The problem
Start at the top of the records below and copy them exactly to the end.

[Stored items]
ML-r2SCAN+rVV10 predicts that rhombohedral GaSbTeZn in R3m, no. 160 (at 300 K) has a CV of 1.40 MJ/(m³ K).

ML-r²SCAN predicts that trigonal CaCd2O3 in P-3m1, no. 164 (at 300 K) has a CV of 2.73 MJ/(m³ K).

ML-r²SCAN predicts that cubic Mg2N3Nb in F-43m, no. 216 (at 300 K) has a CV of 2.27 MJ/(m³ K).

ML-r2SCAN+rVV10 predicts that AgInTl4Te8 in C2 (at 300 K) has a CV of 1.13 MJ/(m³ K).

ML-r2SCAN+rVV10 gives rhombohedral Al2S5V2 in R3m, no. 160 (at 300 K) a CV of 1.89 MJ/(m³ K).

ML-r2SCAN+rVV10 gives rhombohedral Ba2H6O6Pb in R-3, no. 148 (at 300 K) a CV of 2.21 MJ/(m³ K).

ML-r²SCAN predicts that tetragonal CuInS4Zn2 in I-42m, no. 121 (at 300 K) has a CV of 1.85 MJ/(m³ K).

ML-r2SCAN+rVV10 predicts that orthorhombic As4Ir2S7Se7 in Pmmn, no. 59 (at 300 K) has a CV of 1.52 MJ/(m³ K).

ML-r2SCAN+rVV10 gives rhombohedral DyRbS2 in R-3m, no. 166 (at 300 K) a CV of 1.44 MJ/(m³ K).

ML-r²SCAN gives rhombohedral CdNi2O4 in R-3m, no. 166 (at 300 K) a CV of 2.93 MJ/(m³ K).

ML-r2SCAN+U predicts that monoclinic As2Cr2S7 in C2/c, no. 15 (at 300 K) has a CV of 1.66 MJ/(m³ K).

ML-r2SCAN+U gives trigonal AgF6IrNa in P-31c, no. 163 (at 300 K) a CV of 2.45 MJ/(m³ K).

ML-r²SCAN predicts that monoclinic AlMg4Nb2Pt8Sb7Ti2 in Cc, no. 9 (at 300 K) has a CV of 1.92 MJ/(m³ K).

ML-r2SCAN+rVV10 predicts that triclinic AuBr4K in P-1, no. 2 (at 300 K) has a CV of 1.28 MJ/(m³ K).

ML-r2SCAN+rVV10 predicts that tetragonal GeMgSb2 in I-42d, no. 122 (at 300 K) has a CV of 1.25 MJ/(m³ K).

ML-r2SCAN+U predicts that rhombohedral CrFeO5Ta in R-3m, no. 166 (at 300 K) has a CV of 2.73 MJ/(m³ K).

Answer to the exercise
ML-r2SCAN+rVV10 predicts that rhombohedral GaSbTeZn in R3m, no. 160 (at 300 K) has a CV of 1.40 MJ/(m³ K).

ML-r²SCAN predicts that trigonal CaCd2O3 in P-3m1, no. 164 (at 300 K) has a CV of 2.73 MJ/(m³ K).

ML-r²SCAN predicts that cubic Mg2N3Nb in F-43m, no. 216 (at 300 K) has a CV of 2.27 MJ/(m³ K).

ML-r2SCAN+rVV10 predicts that AgInTl4Te8 in C2 (at 300 K) has a CV of 1.13 MJ/(m³ K).

ML-r2SCAN+rVV10 gives rhombohedral Al2S5V2 in R3m, no. 160 (at 300 K) a CV of 1.89 MJ/(m³ K).

ML-r2SCAN+rVV10 gives rhombohedral Ba2H6O6Pb in R-3, no. 148 (at 300 K) a CV of 2.21 MJ/(m³ K).

ML-r²SCAN predicts that tetragonal CuInS4Zn2 in I-42m, no. 121 (at 300 K) has a CV of 1.85 MJ/(m³ K).

ML-r2SCAN+rVV10 predicts that orthorhombic As4Ir2S7Se7 in Pmmn, no. 59 (at 300 K) has a CV of 1.52 MJ/(m³ K).

ML-r2SCAN+rVV10 gives rhombohedral DyRbS2 in R-3m, no. 166 (at 300 K) a CV of 1.44 MJ/(m³ K).

ML-r²SCAN gives rhombohedral CdNi2O4 in R-3m, no. 166 (at 300 K) a CV of 2.93 MJ/(m³ K).

ML-r2SCAN+U predicts that monoclinic As2Cr2S7 in C2/c, no. 15 (at 300 K) has a CV of 1.66 MJ/(m³ K).

ML-r2SCAN+U gives trigonal AgF6IrNa in P-31c, no. 163 (at 300 K) a CV of 2.45 MJ/(m³ K).

ML-r²SCAN predicts that monoclinic AlMg4Nb2Pt8Sb7Ti2 in Cc, no. 9 (at 300 K) has a CV of 1.92 MJ/(m³ K).

ML-r2SCAN+rVV10 predicts that triclinic AuBr4K in P-1, no. 2 (at 300 K) has a CV of 1.28 MJ/(m³ K).

ML-r2SCAN+rVV10 predicts that tetragonal GeMgSb2 in I-42d, no. 122 (at 300 K) has a CV of 1.25 MJ/(m³ K).

ML-r2SCAN+U predicts that rhombohedral CrFeO5Ta in R-3m, no. 166 (at 300 K) has a CV of 2.73 MJ/(m³ K).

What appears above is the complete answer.